AIM OF THE EXERCISE - Your answer is the lines from the one that has "ordered CdTe₀.₇₅Se₀.₂₅ (P-43m), (210)" through the last line of the records below, retyped exactly and alone.

DATASET RECORDS -
Na₃Be₂Al₃ZnPo₉ (Pbcm); ML-r2SCAN; effective mass of a hole (m*h): 0.55 m_e
wurtz-stannite Cu₂MgSiS₄(110) on top of tetragonal MgF₂(110); ML-r2SCAN+rVV10 with HSE06 band edges; VBO (Cu₂MgSiS₄ − MgF₂): 5.85 eV
TbMgB₅O₁₀ (P2₁/c); ML-r2SCAN (remark: without LO-TO splitting); maximum zone-center phonon frequency (no LO-TO splitting): 1418 cm⁻¹
Cd₂GeAs₄ (Pnma), F interstitial (Fᵢ); an ML model of the study of a defect (r2SCAN, against HSE06's band edges) (remark: further charges may be stable); defect formation enthalpy at mid-gap EF under the growth conditions most favourable to the defect: 0.87 eV
Ba2Mn(AsO3)2 (C2/m); ML-r2SCAN+U; effective mass of electrons: 0.99 m_e
Ni₄CoS₄ (I-42m), (001) facet; ML-r2SCAN; E_vac − EF: 5.29 eV
Li18Lu2Mg3Te12S4 (P-1); ML-r2SCAN (remark: without LO-TO splitting); maximum zone-center phonon frequency (no LO-TO splitting): 433 cm⁻¹
glassy silicon-arsenic-sulfur (14 at.% Si, 34 at.% As and 52 at.% S); an ML model of a learned potential; ρ_mass: 2.60 g/cm3
ordered CdTe₀.₇₅Se₀.₂₅ (P-43m), (210) facet, from the bulk band edges; ML-r2SCAN+rVV10; VBM depth below vacuum: 5.79 eV
SrLaAuSe₂S (Cmcm); ML-r2SCAN and r2SCAN+rVV10; electronic part of the relative permittivity (εel): 7.16
K₃Zn₂LuS₆ (C2/m); ML-HSE06; predicted electronic band gap: 1.66 eV
junction between Ag₀.₅K₀.₅NbO₃ and PbTi₀.₅Sn₀.₅O₃, strained to SrHfO₃ (001); an ML model of a dielectric-dependent hybrid+SOC (remark: this method failed a lab check); VBO (K₀.₅Ag₀.₅NbO₃ − PbSn₀.₅Ti₀.₅O₃): -0.32 eV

WORKED SOLUTION -
ordered CdTe₀.₇₅Se₀.₂₅ (P-43m), (210) facet, from the bulk band edges; ML-r2SCAN+rVV10; VBM depth below vacuum: 5.79 eV
SrLaAuSe₂S (Cmcm); ML-r2SCAN and r2SCAN+rVV10; electronic part of the relative permittivity (εel): 7.16
K₃Zn₂LuS₆ (C2/m); ML-HSE06; predicted electronic band gap: 1.66 eV
junction between Ag₀.₅K₀.₅NbO₃ and PbTi₀.₅Sn₀.₅O₃, strained to SrHfO₃ (001); an ML model of a dielectric-dependent hybrid+SOC (remark: this method failed a lab check); VBO (K₀.₅Ag₀.₅NbO₃ − PbSn₀.₅Ti₀.₅O₃): -0.32 eV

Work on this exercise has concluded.